_What you will do_:
Copy each line below in which the string "misfit" appears.

_Entries shown_:
Calculated properties

1. Mg2CdO3 in P-3m1, trigonal: r²SCAN epitaxial strain on 4H-SiC(0001) at the optimal symmetry-conserving lattice match 0.1 %, smallest commensurate supercell area on 4H-SiC(0001) with strain ≤ 2% 8 Å², ε_misfit on 4H-SiC(0001) (best simple match with symmetry retained) 0.1 %, misfit strain for the best simple match to 4H-SiC(0001) 0.1 %
2. Hf2GaC in P63/mmc: r²SCAN epitaxial strain on 4H-SiC(0001) at the optimal symmetry-conserving lattice match 6.1 %, smallest commensurate supercell area on 4H-SiC(0001) with strain ≤ 2% 172 Å², ε_misfit on 4H-SiC(0001) (best simple match with symmetry retained) 6.1 %, misfit strain for the best simple match to 4H-SiC(0001) 6.1 %
3. ordered Zr0.625Ti0.375N in R-3m, rhombohedral: r²SCAN epitaxial strain on 4H-SiC(0001) at the optimal symmetry-conserving lattice match 2.6 %, smallest commensurate supercell area on 4H-SiC(0001) with strain ≤ 2% 107 Å², ε_misfit on 4H-SiC(0001) (best simple match with symmetry retained) 2.6 %, misfit strain for the best simple match to 4H-SiC(0001) 2.6 %
4. Sc3AlO6 in R3: r²SCAN epitaxial strain on 4H-SiC(0001) at the optimal symmetry-conserving lattice match 2.6 %, smallest commensurate supercell area on 4H-SiC(0001) with strain ≤ 2% 197 Å², ε_misfit on 4H-SiC(0001) (best simple match with symmetry retained) 2.6 %, misfit strain for the best simple match to 4H-SiC(0001) 2.6 %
Computed values

Within PBEsol, half-Heusler HfIrBi (remark: without LO-TO splitting) is found to have a highest zone-center phonon frequency of 158 cm-1. MnFe2Si (Fm-3m) was studied in r²SCAN (remark: without LO-TO splitting), where its highest zone-center phonon frequency equals 348 cm-1. Ag2CdSiS4 (Pmn21) was studied in PBE0-1/3 (remark: without LO-TO splitting), where its highest zone-center phonon frequency equals 540 cm-1. Al1 Br6 La1 (#225) was studied in PET-MAD-S 1.6 (machine-learned potential) (remark: without LO-TO splitting), where its highest zone-center phonon frequency equals 241 cm-1.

{"compound": "Magnéli phase V8O15", "method": "r2SCAN meta-GGA", "net magnetic moment [μB per atom]": 0.4}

Crystal & Space group & Method & Result & measured \\
\hline
orthorhombic Ag2MnSnSe4 & #31 & r2SCAN+rVV10 & average volume per atom 26.5 Å^3/atom & - \\
monoclinic ReF4 & #12 & r2SCAN & average volume per atom 14.8 Å^3/atom & - \\
orthorhombic CaWMoO7 & #28 & r2SCAN & magnetization M 0.00 μB/atom & - \\
hexagonal ZrOsSi & #189 & r2SCAN & mass density 10.75 g/cm³; E_coh 7.06 eV atom⁻¹; density of states at the Fermi energy 0.443 per eV per atom & - \\
Cd(OH)2 & Cm & r2SCAN+D3 & mass density 4.95 g/cm³; energy above the convex hull of competing phases -27 meV atom⁻¹ & density = 4.81 g/cm³ (γ, monoclinic Im, powder, directly measured density, not X-ray) \\
rhombohedral V2MoN3 & #166 & PBE & average volume per atom 9.1 Å^3/atom & - \\
monoclinic LiSbSe2 & #15 & r2SCAN+rVV10 & E_f -0.72 eV atom⁻¹ & - \\
monoclinic CuTe2Br & #14 & r2SCAN+D4 & mass density 5.66 g/cm³; energy above the convex hull of competing phases -40 meV atom⁻¹ & - \\
rhombohedral Tl7Sb6S13 & #148 & r2SCAN+rVV10 & magnetization M 0.00 μB/atom & - \\
monoclinic Na2Ca2ThO5 & #12 & r2SCAN & mass density 5.06 g/cm³; energy above the convex hull of competing phases 17 meV atom⁻¹; E_coh 5.62 eV atom⁻¹ & - \\
Li5Mo3Ir7 & P3m1 & PBE & computed E_g 0.00 eV & - \\
orthorhombic SiP2 & #62 & DD-RSH-CAM & computed DD-RSH-CAM E_g(min. direct) − E_g(fundamental) 0.00 eV & - \\
Cs3CoFeO5 & Pm & PBE+U & mass density 4.35 g/cm³ & - \\
Bi4TeSe2 & R-3m & r2SCAN+D4 & magnetization M 0.00 μB/atom & - \\
trigonal Rb2TlLu(PO4)2 & #164 & r2SCAN & magnetization M 0.00 μB/atom & - \\
TaMnSi & Pnma & r2SCAN & E_f -0.58 eV atom⁻¹ & - \\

_Answer for this exercise_:
1. Mg2CdO3 in P-3m1, trigonal: r²SCAN epitaxial strain on 4H-SiC(0001) at the optimal symmetry-conserving lattice match 0.1 %, smallest commensurate supercell area on 4H-SiC(0001) with strain ≤ 2% 8 Å², ε_misfit on 4H-SiC(0001) (best simple match with symmetry retained) 0.1 %, misfit strain for the best simple match to 4H-SiC(0001) 0.1 %
2. Hf2GaC in P63/mmc: r²SCAN epitaxial strain on 4H-SiC(0001) at the optimal symmetry-conserving lattice match 6.1 %, smallest commensurate supercell area on 4H-SiC(0001) with strain ≤ 2% 172 Å², ε_misfit on 4H-SiC(0001) (best simple match with symmetry retained) 6.1 %, misfit strain for the best simple match to 4H-SiC(0001) 6.1 %
3. ordered Zr0.625Ti0.375N in R-3m, rhombohedral: r²SCAN epitaxial strain on 4H-SiC(0001) at the optimal symmetry-conserving lattice match 2.6 %, smallest commensurate supercell area on 4H-SiC(0001) with strain ≤ 2% 107 Å², ε_misfit on 4H-SiC(0001) (best simple match with symmetry retained) 2.6 %, misfit strain for the best simple match to 4H-SiC(0001) 2.6 %
4. Sc3AlO6 in R3: r²SCAN epitaxial strain on 4H-SiC(0001) at the optimal symmetry-conserving lattice match 2.6 %, smallest commensurate supercell area on 4H-SiC(0001) with strain ≤ 2% 197 Å², ε_misfit on 4H-SiC(0001) (best simple match with symmetry retained) 2.6 %, misfit strain for the best simple match to 4H-SiC(0001) 2.6 %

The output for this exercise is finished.